▸ **What is required**
Of all the entries below, only the lines from the one with "At the r²SCAN+rVV10 level, Tl(0001)" up to and including the one with "According to r²SCAN+rVV10, P63/mmc" are to be duplicated exactly.

------ Data in this exercise

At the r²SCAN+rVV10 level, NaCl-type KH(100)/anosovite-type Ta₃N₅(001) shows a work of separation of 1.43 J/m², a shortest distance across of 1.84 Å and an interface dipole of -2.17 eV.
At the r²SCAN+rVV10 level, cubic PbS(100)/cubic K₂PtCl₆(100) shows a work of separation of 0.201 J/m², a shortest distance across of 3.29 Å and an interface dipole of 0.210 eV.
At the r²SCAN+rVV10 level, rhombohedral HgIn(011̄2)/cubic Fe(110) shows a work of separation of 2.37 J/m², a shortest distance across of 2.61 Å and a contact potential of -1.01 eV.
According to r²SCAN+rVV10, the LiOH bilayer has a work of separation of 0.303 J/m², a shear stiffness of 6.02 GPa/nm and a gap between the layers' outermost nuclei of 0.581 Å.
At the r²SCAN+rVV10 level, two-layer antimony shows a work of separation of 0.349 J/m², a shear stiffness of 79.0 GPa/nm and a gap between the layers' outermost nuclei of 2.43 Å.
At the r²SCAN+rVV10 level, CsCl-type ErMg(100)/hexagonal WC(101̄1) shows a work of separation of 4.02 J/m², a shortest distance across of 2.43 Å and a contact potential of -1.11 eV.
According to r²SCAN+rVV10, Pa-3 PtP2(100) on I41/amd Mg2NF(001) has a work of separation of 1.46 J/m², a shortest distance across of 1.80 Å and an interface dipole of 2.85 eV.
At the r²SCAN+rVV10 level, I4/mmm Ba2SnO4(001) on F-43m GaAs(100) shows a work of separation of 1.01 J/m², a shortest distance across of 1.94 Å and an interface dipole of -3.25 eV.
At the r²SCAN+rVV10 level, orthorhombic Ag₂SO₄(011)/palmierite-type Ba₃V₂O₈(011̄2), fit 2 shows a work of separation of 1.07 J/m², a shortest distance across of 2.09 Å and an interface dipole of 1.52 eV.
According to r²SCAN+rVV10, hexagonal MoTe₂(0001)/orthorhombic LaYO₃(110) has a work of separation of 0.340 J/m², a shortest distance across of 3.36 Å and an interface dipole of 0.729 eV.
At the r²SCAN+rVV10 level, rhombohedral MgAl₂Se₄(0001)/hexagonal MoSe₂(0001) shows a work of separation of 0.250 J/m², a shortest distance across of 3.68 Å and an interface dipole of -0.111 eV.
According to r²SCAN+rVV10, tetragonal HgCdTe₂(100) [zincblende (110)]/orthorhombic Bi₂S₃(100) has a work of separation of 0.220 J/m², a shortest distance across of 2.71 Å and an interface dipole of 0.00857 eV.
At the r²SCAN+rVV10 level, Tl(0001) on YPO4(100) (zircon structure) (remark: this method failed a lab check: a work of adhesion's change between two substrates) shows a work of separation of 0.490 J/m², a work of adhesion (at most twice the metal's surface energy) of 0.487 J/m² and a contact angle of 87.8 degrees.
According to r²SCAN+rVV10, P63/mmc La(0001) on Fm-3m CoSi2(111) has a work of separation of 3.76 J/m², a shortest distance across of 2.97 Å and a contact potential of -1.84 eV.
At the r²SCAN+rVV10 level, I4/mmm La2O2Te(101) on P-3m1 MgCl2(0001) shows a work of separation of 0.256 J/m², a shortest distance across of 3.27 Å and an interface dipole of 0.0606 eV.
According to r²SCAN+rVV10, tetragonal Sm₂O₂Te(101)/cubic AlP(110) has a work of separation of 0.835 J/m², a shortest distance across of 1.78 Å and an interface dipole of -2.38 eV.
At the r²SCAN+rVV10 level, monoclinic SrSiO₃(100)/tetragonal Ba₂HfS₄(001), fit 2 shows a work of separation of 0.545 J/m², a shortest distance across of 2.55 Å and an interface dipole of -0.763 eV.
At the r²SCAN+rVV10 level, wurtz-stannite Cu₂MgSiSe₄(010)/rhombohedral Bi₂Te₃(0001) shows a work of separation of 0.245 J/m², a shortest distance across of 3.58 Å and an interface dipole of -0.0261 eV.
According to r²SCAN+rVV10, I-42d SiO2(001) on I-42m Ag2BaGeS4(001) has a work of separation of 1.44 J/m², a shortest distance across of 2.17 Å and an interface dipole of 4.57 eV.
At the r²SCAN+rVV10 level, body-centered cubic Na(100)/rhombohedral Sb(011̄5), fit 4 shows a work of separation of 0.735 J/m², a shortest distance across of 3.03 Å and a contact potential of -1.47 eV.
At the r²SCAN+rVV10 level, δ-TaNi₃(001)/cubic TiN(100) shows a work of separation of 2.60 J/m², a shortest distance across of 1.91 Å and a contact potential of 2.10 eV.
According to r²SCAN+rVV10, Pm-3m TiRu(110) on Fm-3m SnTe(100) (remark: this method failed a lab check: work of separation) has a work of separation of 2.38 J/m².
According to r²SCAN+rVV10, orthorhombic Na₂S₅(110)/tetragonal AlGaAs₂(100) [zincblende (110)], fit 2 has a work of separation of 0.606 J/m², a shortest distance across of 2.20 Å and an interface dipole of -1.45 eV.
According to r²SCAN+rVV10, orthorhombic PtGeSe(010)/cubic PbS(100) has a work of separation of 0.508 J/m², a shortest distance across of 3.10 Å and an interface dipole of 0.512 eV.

------------

▸ **Reply to the exercise**
At the r²SCAN+rVV10 level, Tl(0001) on YPO4(100) (zircon structure) (remark: this method failed a lab check: a work of adhesion's change between two substrates) shows a work of separation of 0.490 J/m², a work of adhesion (at most twice the metal's surface energy) of 0.487 J/m² and a contact angle of 87.8 degrees.
According to r²SCAN+rVV10, P63/mmc La(0001) on Fm-3m CoSi2(111) has a work of separation of 3.76 J/m², a shortest distance across of 2.97 Å and a contact potential of -1.84 eV.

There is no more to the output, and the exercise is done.